TASK DESCRIPTION
Reproduce exactly, and only, the lines running from the start of the entries below to the line containing "Answer: ideal work of separation 0.93 J m-2".

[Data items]
···
Task: estimate the ML-r²SCAN+rVV10 result for Pnma TiSi(210) on P6222 NbSi2(0001) (remark: this method failed a lab check).
Answer: ideal work of separation 3.51 J m-2

Q: What does ML-r²SCAN+rVV10 give for Pm-3m TmIn3(100) on Pnma Cr3C(010) (remark: this method failed a lab check)?
A: The ideal work of separation is 3.66 J m-2.

Task: estimate the ML-r²SCAN+rVV10 result for a cubic GeTe(110)/tetragonal CuGaS2(110) junction (remark: this method failed a lab check).
Answer: ideal work of separation 0.46 J m-2

Q: What does ML-r²SCAN+rVV10 give for P4/nmm LaOF(100) on Fm-3m ZrN(100) (remark: this method failed a lab check)?
A: The ideal work of separation is 1.25 J m-2.

Q: What does ML-r²SCAN+rVV10 give for R-3m NaScO2(10-14) on P4/nmm SnO(001) (remark: this method failed a lab check)?
A: The ideal work of separation is 0.30 J m-2.

Q: What does ML-r²SCAN+rVV10 give for a cubic ZnS(100)/cubic Ge(100) junction (remark: this method failed a lab check)?
A: The ideal work of separation is 1.31 J m-2.

Task: estimate the ML-r²SCAN+rVV10 result for a hexagonal AlN(10-10)/hcp Lu(0001) junction, coincidence cell 2 (remark: this method failed a lab check).
Answer: ideal work of separation 2.99 J m-2

Task: estimate the ML-r²SCAN+rVV10 result for P63/mmc Sr(10-10) on P-3m1 BaMg2P2(0001) (remark: this method failed a lab check).
Answer: ideal work of separation 0.91 J m-2

Task: estimate the ML-r²SCAN+rVV10 result for a tetragonal InGaSb2(100) [zincblende (110)]/zinc-blende ZnTe(110) junction (remark: this method failed a lab check).
Answer: ideal work of separation 0.93 J m-2

Q: What does ML-r²SCAN+rVV10 give for F-43m BeSe(111)A on Pnma MoO3(100) (remark: this method failed a lab check)?
A: The ideal work of separation is 0.77 J m-2.

Q: What does ML-r²SCAN+rVV10 give for a fcc Cu(111)/orthorhombic AlInN2(010) [wurtzite (10-10)] junction (remark: this method failed a lab check)?
A: The ideal work of separation is 2.22 J m-2.

Task: estimate the ML-r²SCAN+rVV10 result for a hcp Lu(0001)/hexagonal BeO(10-10) junction (remark: this method failed a lab check).
Answer: ideal work of separation 1.44 J m-2

Task: estimate the ML-r²SCAN+rVV10 result for P63/mcm Hf5Si3(10-10) on Pmmm KAuO2(001), fit 4 (remark: this method failed a lab check).
Answer: ideal work of separation 1.28 J m-2

Task: estimate the ML-r²SCAN+rVV10 result for a monoclinic MoO2(10-1)/α-B6O(0001) junction, coincidence cell 3 (remark: this method failed a lab check).
Answer: ideal work of separation 3.80 J m-2

Task: estimate the ML-r²SCAN+rVV10 result for a TaN(10-10) [P-6m2]/orthorhombic GeAsSe(001) junction (remark: this method failed a lab check).
Answer: ideal work of separation 0.33 J m-2

Task: estimate the ML-r²SCAN+rVV10 result for P63/mmc NiAs(10-10) on I41/amd WB(001) (remark: this method failed a lab check).
Answer: ideal work of separation 2.10 J m-2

{"formula": "SrY2Ru", "sg": "R-3m", "xc": "ML-DFT-r2SCAN", "plasma frequency [eV]": 2.59}
{"formula": "SrPt5B2", "sg": "I-43m", "xc": "ML-DFT-r2SCAN", "plasma frequency [eV]": 3.29}
{"formula": "Al1 Bi1 Zn5", "sg": "P4/mmm, no. 123", "xc": "ML-DFT-r2SCAN", "plasma frequency [eV]": 7.82}
{"formula": "Ru1 Sc1 Te4", "sg": "I-4, no. 82", "xc": "ML-r2SCAN+rVV10", "plasma frequency [eV]": 2.08}
{"formula": "Sr2Ni5Mg5", "sg": "Pmmm", "xc": "ML-DFT-r2SCAN", "plasma frequency [eV]": 3.87}
{"formula": "Co1 Ga1 Mn1 Ru1", "sg": "F-43m, no. 216", "xc": "ML-DFT-r2SCAN", "plasma frequency [eV]": 3.09}
{"formula": "Hf2 Pd3 Rh3 Ti1 Zn10", "sg": "P-4m2, no. 115", "xc": "ML-DFT-r2SCAN", "plasma frequency [eV]": 3.11}
{"formula": "Ir2 Rh4 W1", "sg": "C2/m, no. 12", "xc": "ML-DFT-r2SCAN", "plasma frequency [eV]": 5.07}
{"formula": "Cu1 In5 Mg5 Sc6 Zn3", "sg": "I4/mmm, no. 139", "xc": "ML-DFT-r2SCAN", "plasma frequency [eV]": 3.16}
{"formula": "LaHoSc2Si4", "sg": "Pm", "xc": "ML-DFT-r2SCAN", "plasma frequency [eV]": 3.11}
{"formula": "Be1 Er2 Pd6", "sg": "Fm-3m, no. 225", "xc": "ML-DFT-r2SCAN", "plasma frequency [eV]": 3.29}
{"formula": "Bi5 Mg4 Pd5 Y2", "sg": "P-3m1, no. 164", "xc": "ML-DFT-r2SCAN", "plasma frequency [eV]": 3.34}
{"formula": "B3 Ge2 N4 Si1 Sn8", "sg": "P-6m2, no. 187", "xc": "ML-DFT-r2SCAN", "plasma energy in r2SCAN [eV]": 4.23}
{"formula": "ZnMoSi6", "sg": "P4/mmm", "xc": "ML-DFT-r2SCAN", "plasma frequency [eV]": 2.48}
{"formula": "Au1 Ca2 Rh3 Sb4", "sg": "P-4m2, no. 115", "xc": "ML-DFT-r2SCAN", "plasma frequency [eV]": 4.28}
{"formula": "Si6 Ta5 Ti5", "sg": "Amm2, no. 38", "xc": "ML-DFT-r2SCAN", "plasma frequency [eV]": 2.41}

Estimates from a network trained on simulations (not simulated directly):

NbPdS3 (space group P2/m, monoclinic) / ML-r²SCAN / intrinsic resistivity at 300 K: 117 uOhm cm
Ca2Au6Sn (space group P-3m1, trigonal) / ML-r²SCAN / intrinsic resistivity at 300 K: 28.0 uOhm cm
Y3Hf9Sc6P2N10 (space group P21/c, monoclinic) / ML-r²SCAN / intrinsic resistivity at 300 K: 65 uOhm cm
Co6Ni8Pt (space group P1, triclinic) / ML-PBEsol with spin–orbit coupling / intrinsic resistivity at 300 K: 4.24 uOhm cm
YAlSnTe (space group P-3m1, trigonal) / ML-r²SCAN / intrinsic resistivity at 300 K: 113 uOhm cm
Ni5SbS2 (space group I4/mmm) / ML-r²SCAN / intrinsic resistivity at 300 K: 39.2 uOhm cm
Ag2Pd3O9 (space group Immm, orthorhombic) / ML-r²SCAN / intrinsic resistivity at 300 K: 65 uOhm cm
MgCr3Tc3N2 (space group Pm, monoclinic) / ML-r²SCAN / intrinsic resistivity at 300 K: 55 uOhm cm
La8C4N3 (space group P42/mmc, tetragonal) / ML-r²SCAN / intrinsic resistivity at 300 K: 148 uOhm cm
ZrWRh6 (space group P4/mmm) / ML-r²SCAN / intrinsic resistivity at 300 K: 11.4 uOhm cm
Nb6C5 (space group P1, triclinic) / ML-PBEsol / intrinsic resistivity at 300 K: 46.3 uOhm cm
Cs3VCu12P7Ru (space group P4/mmm) / ML-r²SCAN / intrinsic resistivity at 300 K: 50 uOhm cm
EuIn3 (space group Pm-3m, cubic) / ML-PBEsol / intrinsic resistivity at 300 K: 18.4 uOhm cm
Dy2YSeS2 (space group P-6m2, hexagonal) / ML-PBEsol with spin–orbit coupling / intrinsic resistivity at 300 K: 40.2 uOhm cm
Sr2YScS4 (space group P63/mmc) / ML-r²SCAN / intrinsic resistivity at 300 K: 47 uOhm cm
La2Te7PPd23 (space group R3m, rhombohedral) / ML-r²SCAN / intrinsic resistivity at 300 K: 102 uOhm cm
Mg4PtAu (space group P4/mmm, tetragonal) / ML-PBEsol / intrinsic resistivity at 300 K: 7.3 uOhm cm
HoPdTl (space group P63/mcm) / ML-r²SCAN / intrinsic resistivity at 300 K: 50 uOhm cm
TiTaBi2 (space group P21/m) / ML-r²SCAN / intrinsic resistivity at 300 K: 32.2 uOhm cm
Mn48Al3Co10Ge3Rh3 (space group P-62m) / ML-PBEsol with spin–orbit coupling / intrinsic resistivity at 300 K: 151 uOhm cm
Mn2V5Fe8Co2Si5 (space group P-4m2, tetragonal) / ML-r²SCAN / intrinsic resistivity at 300 K: 47 uOhm cm
LiSc4Ge4 (space group Pnma, orthorhombic) / ML-r²SCAN / intrinsic resistivity at 300 K: 89 uOhm cm
Au3BeAl5 (space group Imm2, orthorhombic) / ML-PBEsol with spin–orbit coupling / intrinsic resistivity at 300 K: 10.2 uOhm cm
Sr2WB6 (space group R-3m) / ML-r²SCAN / intrinsic resistivity at 300 K: 40.8 uOhm cm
| formula | symmetry | method | incompressibility [GPa] |
|---|---|---|---|
| Pd₆PH₃ | Pmma, no. 51 | ML-r²SCAN | 170 |
| NiInSnGe | P21/m | ML-r²SCAN | 76 |
| Mn₃V₆Zn₄Fe₃Co₄ | I4̄, no. 82 | ML-r²SCAN | 137 |
| Mg₂V₉Ru₄O₂₁ | Imm2, no. 44 | ML-r2SCAN+U | 193 |
| Ti₃WC₄ | P4/nmm, no. 129 | ML-GGA-PBEsol | 304 |
| SrScZn2Ag6 | P312 | ML-r²SCAN | 69 |
| BiZnAgF₆ | P312, no. 149 | ML-r²SCAN | 58 |
| Nb₈GeC₂N₇O₃ | Pm3̄m, no. 221 | ML-r²SCAN | 270 |
| Ni₂Pd₃Ga₃ | I4/m, no. 87 | ML-r²SCAN | 172 |
| K2LiTbF6 | Fm-3m | ML-r²SCAN | 46 |
| La₉Sc₂Cd₂Sb₆O₄ | P4/mbm, no. 127 | ML-r2SCAN+rVV10 | 73 |
| Ba₂Cu₄Ag₂Te₅ | P1̄, no. 2 | ML-r2SCAN+rVV10 | 49 |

Estimates, from a fitted model

Columns: ML-estimated volume per atom V₀ [Å³]; ML-estimated θ_D [kelvins]; ML-estimated highest optical phonon frequency [THz]; ML-estimated polycrystalline bulk modulus [GPa]; ML-estimated Young's modulus [GPa]
CrK2NiO5 | 15.14 310 28.1 40.1 47
KTa0.82Nb0.18O3 | 13.01 480 21.2 164 250
Tb0.05La0.95Al3P2H6O14 | 9.18 600 77.8 88 140
ReP2H18C6Br4 | 12.82 190 90.0 9.1 12
CeFSe [P4/nmm] | 20.3 300 8.55 88 110
Ta0.5V1.5H10Se2O13 | 10.34 340 79.2 25.8 41
Ba3MgSnO6 | 15.76 350 18.8 101 130
BrCeCrO4 | 16.97 290 26.4 50 66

# Predictions of a model fitted to DFT for materials that may not exist

Calculations on PtGeBr4 [P-1] with ML-r²SCAN+rVV10 yield an effective hole mass of 2.79 m_0.
Calculations on Ga3Cs [I-4m2] with ML-r²SCAN (remark: without LO-TO splitting) yield a highest-frequency Γ mode without LO–TO splitting of 261 cm-1.
Calculations on the (10-11) surface of NbB2 [P6/mmm] with ML-r²SCAN+rVV10 yield a workfunction of 4.49 eV.
Calculations on monolayer PtSe2 on Sc(10-10) with ML-r²SCAN+rVV10 with HSE06 band edges (remark: this method failed a lab check) yield a φ_Bn of 1.64 eV.
Calculations on a (111)-oriented surface of Be4Ca2BaBNO7 [P-1] with ML-r²SCAN yield a γ_surf of 0.88 J m-2.
With ML-HSE06, we obtain for HgBa3Ge2O6 [P-3m1] an electronic contribution to the dielectric constant of 4.13.
Calculations on amorphous 54Bi2O3·46Ta2O5 with ML-r²SCAN+rVV10 (remark: a learned potential made the glass) yield a ΔE_form of -2.28 eV atom⁻¹.
With ML-r²SCAN, we obtain for HfO2 with a Ti3Mo overlayer (remark: a learned potential made the glass) an unrelaxed work of separation of 3.81 J m-2.
Calculations on cubic NaBr (100) on top of cubic CaO (100) with ML-r²SCAN+rVV10 with HSE06 band edges yield a valence band offset (NaBr relative to CaO) of -1.20 eV.
Calculations on RuAs3O9 [P-1] with ML-r²SCAN yield an effective hole mass of 9.0 m_0.
Calculations on BZnAsO [P4/nmm] with ML-r²SCANh (remark: without LO-TO splitting) yield a highest-frequency Γ mode without LO–TO splitting of 1091 cm-1.
With ML-HSE06 with spin-orbit coupling where it matters, over all directions, we obtain for Ba6Si2O9Te [Fm-3m] an average electron effective mass of 0.80 m_0.
Calculations on amorphous 67SiO2·33MgO with an ML model of a learned potential yield a density ρ of 2.42 g/cm³.
Calculations on CaSi2Ag2Te4PdSe3 [Pc] with ML-r²SCAN+rVV10 yield a G-modulus of 11.0 GPa.
With ML-r²SCAN, we obtain for Ca3Y4O9 [R3] an average electron effective mass of 0.57 m_0.
With ML-r²SCAN, we obtain for ErSeF [R-3m] an average electron effective mass of 0.66 m_0.
Calculations on the VSe2/monolayer MoS2 junction with ML-r²SCAN+rVV10 yield an unrelaxed work of separation W_sep of 0.31 J m-2.
Calculations on ErSr2SbO6 [Fm-3m] (T = 300 K) with ML-r²SCAN yield a monoisotopic lattice thermal conductivity of 2.61 W/(m K).
Calculations on TaSrSbO6 [P-31c] with ML-r²SCAN yield an effective hole mass of 5.5 m_0.
Calculations on a Nb (110)/SrO-terminated SrTiO3 (001) (cubic perovskite structure) stack with ML-r²SCAN+rVV10 with HSE06 band edges yield a φ_Bn of -0.01 eV.
Calculations on a (10-1)-oriented surface of Sr5As2S2 [C2/m] with ML-r²SCAN yield an ionization potential of 3.38 eV.
With ML-r²SCAN+rVV10 with HSE06 band edges, we obtain for trigonal La2O2S (0001) on top of orthorhombic KAuO2 (011) a valence band offset (La2O2S relative to KAuO2) of 0.68 eV.
Calculations on YSH [P2/m] with ML-r²SCAN yield an enthalpy of formation of -1.74 eV atom⁻¹.
Calculations on Sc7Se4S4 [Pmmm] with ML-r²SCAN yield an enthalpy of formation of -2.05 eV atom⁻¹.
Q: What does ML-r2SCAN give for SnSi31O64 [C2, #5]?
A: The effective mass of electrons is 0.8 m0.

## C(110) (Fd-3m) covered by BaSrTi2O6(100) (I4mm) [perovskite (110)]
ML-r2SCAN+rVV10 with HSE06 band edges results
VBM of the film relative to the substrate: -1.62 eV

## RbErS2(0001) (R-3m) covered by Bi2OS2(001) (P4/nmm)
ML-r2SCAN+rVV10 with HSE06 band edges results
remark: 4f levels left out
VBM of the film relative to the substrate: -1.21 eV

## BiNbO4(010) (Pnna) covered by SnSe2(0001) (P-3m1)
ML-r2SCAN+rVV10 with HSE06 band edges results
VBM of the film relative to the substrate: -0.20 eV

## CdTe(100) (F-43m) covered by PbS(100) (Fm-3m), coincidence cell 2
ML-r2SCAN+rVV10 with HSE06 band edges results
VBM of the film relative to the substrate: 0.19 eV

## ScTaO4(11-1) (P2/c) covered by CaO(100) (Fm-3m)
ML-r2SCAN+rVV10 with HSE06 band edges results
VBM of the film relative to the substrate: 1.10 eV

## Si2N2O(110) (Cmc2_1) covered by CaAl4O7(110) (C2/c)
ML-r2SCAN+rVV10 with HSE06 band edges results
VBM of the film relative to the substrate: -0.67 eV

## MoTe2(0001) (P6_3/mmc) covered by Mg2PN3(100) (Cmc2_1)
ML-r2SCAN+rVV10 with HSE06 band edges results
VBM of the film relative to the substrate: 0.15 eV

## Ba2ZnN2(110) (I4/mmm) covered by Ag3AsSe3(11-20) (R3c)
ML-r2SCAN+rVV10 with HSE06 band edges results
VBM of the film relative to the substrate: 0.25 eV

## Rb2PtC2(10-10) (P-3m1) covered by SnO(001) (P4/nmm)
ML-r2SCAN+rVV10 with HSE06 band edges results
VBM of the film relative to the substrate: -0.44 eV

## HgCdTe2(100) (P-4m2) [zincblende (110)] covered by AlAs(110) (F-43m), coincidence cell 3
ML-r2SCAN+rVV10 with HSE06 band edges results
VBM of the film relative to the substrate: -0.36 eV

## Hf2N2S(0001) (P-3m1) covered by GaN(10-10) (P6_3mc)
ML-r2SCAN+rVV10 with HSE06 band edges results
VBM of the film relative to the substrate: -0.88 eV

## Fm-3m RbH(110) on P-4m2 InGaP2(100) [zincblende (110)]
ML-r2SCAN+rVV10 with HSE06 band edges results
VBM of the film relative to the substrate: -1.93 eV

## TiCoSb(110) (F-43m) covered by Gd3Ga5O12(110) (Ia-3d), coincidence cell 2
ML-r2SCAN+rVV10 with HSE06 band edges results
remark: 4f levels left out
VBM of the film relative to the substrate: -3.29 eV

## Al2O3(01-12) (R-3c) covered by SnTe(110) (Fm-3m)
ML-r2SCAN+rVV10 with HSE06 band edges results
VBM of the film relative to the substrate: 4.25 eV

## Al2O3(100) (C2/m) covered by ZnGa2O4(110) (Fd-3m), coincidence cell 2
ML-r2SCAN+rVV10 with HSE06 band edges results
VBM of the film relative to the substrate: -0.87 eV

## SnSe2(0001) (P-3m1) covered by CdS(10-10) (P6_3mc)
ML-r2SCAN+rVV10 with HSE06 band edges results
VBM of the film relative to the substrate: 0.17 eV

## MoO3(100) (Pnma) covered by LiI(110) (Fm-3m)
ML-r2SCAN+rVV10 with HSE06 band edges results
VBM of the film relative to the substrate: 2.90 eV

## AlAs(100) (F-43m) covered by InVO4(001) (Cmcm)
ML-r2SCAN+rVV10 with HSE06 band edges results
VBM of the film relative to the substrate: -2.95 eV

## SrCN2(11-20) (R-3m) covered by BeO(10-10) (P6_3mc)
ML-r2SCAN+rVV10 with HSE06 band edges results
VBM of the film relative to the substrate: -2.28 eV

## Fm-3m ScN(100) on Pnnm PtO2(110)
ML-r2SCAN+rVV10 with HSE06 band edges results
VBM of the film relative to the substrate: 0.92 eV

## P2/c InNbO4(010) on P42/mnm MgH2(101), fit 3
ML-r2SCAN+rVV10 with HSE06 band edges results
VBM of the film relative to the substrate: -1.11 eV

## Fm-3m Xe(110) on F-43m BAs(110)
ML-r2SCAN+rVV10 with HSE06 band edges results
VBM of the film relative to the substrate: -2.73 eV

## TiO2(100) (P4_2/mnm) covered by Sr2NI(10-11) (R-3m)
ML-r2SCAN+rVV10 with HSE06 band edges results
VBM of the film relative to the substrate: 2.54 eV

## As2Te3(100) (C2/m) covered by NaF(100) (Fm-3m), coincidence cell 2
ML-r2SCAN+rVV10 with HSE06 band edges results
VBM of the film relative to the substrate: -3.75 eV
{"compound": "TiVInC", "space_group": "P-3m1", "method": "ML-r²SCAN, quasi-harmonic to first order", "mean linear thermal expansion at 300 K by r2SCAN [10⁻⁶/K]": 8}
{"compound": "Ti4Co7Si7Ni3", "space_group": "P3m1", "method": "ML-DFT-r2SCAN", "mean linear thermal expansion at 300 K [ppm/K]": 9}
{"compound": "Ag4Se (silver selenide)", "space_group": "Cmcm", "method": "ML-r²SCAN, quasi-harmonic to first order", "mean linear thermal expansion at 300 K by r2SCAN [10⁻⁶/K]": 25}
{"compound": "BeSnAs2 (beryllium tin arsenide)", "space_group": "I-42d", "method": "ML-r²SCAN+rVV10", "mean linear thermal expansion at 300 K [ppm/K]": 6}
{"compound": "Mg2CdRh6O12 (magnesium cadmium rhodium oxide)", "space_group": "P21", "method": "ML-r²SCAN, quasi-harmonic to first order", "mean linear thermal expansion at 300 K by r2SCAN [10⁻⁶/K]": 6}
{"compound": "HoBO3", "space_group": "R-3c", "method": "ML-r²SCAN, quasi-harmonic to first order", "mean linear thermal expansion at 300 K by r2SCAN [10⁻⁶/K]": 3}
{"compound": "Ba2Al2Se5 (barium aluminum selenide)", "space_group": "Aea2", "method": "ML-r²SCAN, quasi-harmonic to first order", "mean linear thermal expansion at 300 K by r2SCAN [10⁻⁶/K]": 16}
{"compound": "Pd3Si (palladium silicide)", "space_group": "Pm-3m", "method": "ML-DFT-r2SCAN", "mean linear thermal expansion at 300 K [ppm/K]": 14}
{"compound": "Ca2GeO4", "space_group": "Cm", "method": "ML-r²SCAN, quasi-harmonic to first order", "mean linear thermal expansion at 300 K by r2SCAN [10⁻⁶/K]": 10}
{"compound": "AgHfVO5 (silver hafnium vanadium oxide)", "space_group": "C2/c", "method": "ML-DFT-r2SCAN", "mean linear thermal expansion at 300 K [ppm/K]": 5}
{"compound": "Fe8AgGe5Pt6", "space_group": "Pm-3m", "method": "ML-DFT-r2SCAN", "mean linear thermal expansion at 300 K [ppm/K]": 15}
{"compound": "GeV3O9", "space_group": "C2/c", "method": "ML-r²SCAN+rVV10", "mean linear thermal expansion at 300 K [ppm/K]": 6}
{"compound": "Th2NiC (thorium nickel carbide)", "space_group": "Cmcm", "method": "ML-r²SCAN, quasi-harmonic to first order", "mean linear thermal expansion at 300 K by r2SCAN [10⁻⁶/K]": 8}
{"compound": "Sc8NbCo2Ge8 (scandium niobium cobalt germanide)", "space_group": "Cm", "method": "ML-DFT-r2SCAN", "mean linear thermal expansion at 300 K [ppm/K]": 11}
{"compound": "Cu3Co intermetallic", "space_group": "I4/mmm", "method": "ML-DFT-r2SCAN", "mean linear thermal expansion at 300 K [ppm/K]": 14}
{"compound": "Be3Hg2Si5As10", "space_group": "I-4", "method": "ML-r²SCAN+rVV10, quasi-harmonic to first order", "mean linear thermal expansion at 300 K by r2SCAN [10⁻⁶/K]": 6}
{"compound": "ScAl8Tl4Ga3O24", "space_group": "Pmn21", "method": "ML-r²SCAN, quasi-harmonic to first order", "mean linear thermal expansion at 300 K by r2SCAN [10⁻⁶/K]": 7}
{"compound": "Ru5Si3", "space_group": "P63/mcm", "method": "ML-r²SCAN, quasi-harmonic to first order", "mean linear thermal expansion at 300 K by r2SCAN [10⁻⁶/K]": 8}
{"compound": "B3IrO6", "space_group": "Ia-3", "method": "ML-DFT-r2SCAN", "mean linear thermal expansion at 300 K [ppm/K]": 5}
{"compound": "MgScCuNi9 intermetallic", "space_group": "I-4", "method": "ML-r²SCAN, quasi-harmonic to first order", "mean linear thermal expansion at 300 K by r2SCAN [10⁻⁶/K]": 12}
{"compound": "Nd2NiIn intermetallic", "space_group": "Cmcm", "method": "ML-DFT-r2SCAN", "mean linear thermal expansion at 300 K [ppm/K]": 13}
{"compound": "CuHgPS4", "space_group": "Pna21", "method": "ML-r²SCAN+rVV10", "mean linear thermal expansion at 300 K [ppm/K]": 12}
{"compound": "Hg3B2As2S9", "space_group": "P1", "method": "ML-r²SCAN+rVV10, quasi-harmonic to first order", "mean linear thermal expansion at 300 K by r2SCAN [10⁻⁶/K]": 12}
{"compound": "TiMn8Si4B3", "space_group": "P4mm", "method": "ML-DFT-r2SCAN", "mean linear thermal expansion at 300 K [ppm/K]": 10}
···
THE COMPLETED TASK
Task: estimate the ML-r²SCAN+rVV10 result for Pnma TiSi(210) on P6222 NbSi2(0001) (remark: this method failed a lab check).
Answer: ideal work of separation 3.51 J m-2

Q: What does ML-r²SCAN+rVV10 give for Pm-3m TmIn3(100) on Pnma Cr3C(010) (remark: this method failed a lab check)?
A: The ideal work of separation is 3.66 J m-2.

Task: estimate the ML-r²SCAN+rVV10 result for a cubic GeTe(110)/tetragonal CuGaS2(110) junction (remark: this method failed a lab check).
Answer: ideal work of separation 0.46 J m-2

Q: What does ML-r²SCAN+rVV10 give for P4/nmm LaOF(100) on Fm-3m ZrN(100) (remark: this method failed a lab check)?
A: The ideal work of separation is 1.25 J m-2.

Q: What does ML-r²SCAN+rVV10 give for R-3m NaScO2(10-14) on P4/nmm SnO(001) (remark: this method failed a lab check)?
A: The ideal work of separation is 0.30 J m-2.

Q: What does ML-r²SCAN+rVV10 give for a cubic ZnS(100)/cubic Ge(100) junction (remark: this method failed a lab check)?
A: The ideal work of separation is 1.31 J m-2.

Task: estimate the ML-r²SCAN+rVV10 result for a hexagonal AlN(10-10)/hcp Lu(0001) junction, coincidence cell 2 (remark: this method failed a lab check).
Answer: ideal work of separation 2.99 J m-2

Task: estimate the ML-r²SCAN+rVV10 result for P63/mmc Sr(10-10) on P-3m1 BaMg2P2(0001) (remark: this method failed a lab check).
Answer: ideal work of separation 0.91 J m-2

Task: estimate the ML-r²SCAN+rVV10 result for a tetragonal InGaSb2(100) [zincblende (110)]/zinc-blende ZnTe(110) junction (remark: this method failed a lab check).
Answer: ideal work of separation 0.93 J m-2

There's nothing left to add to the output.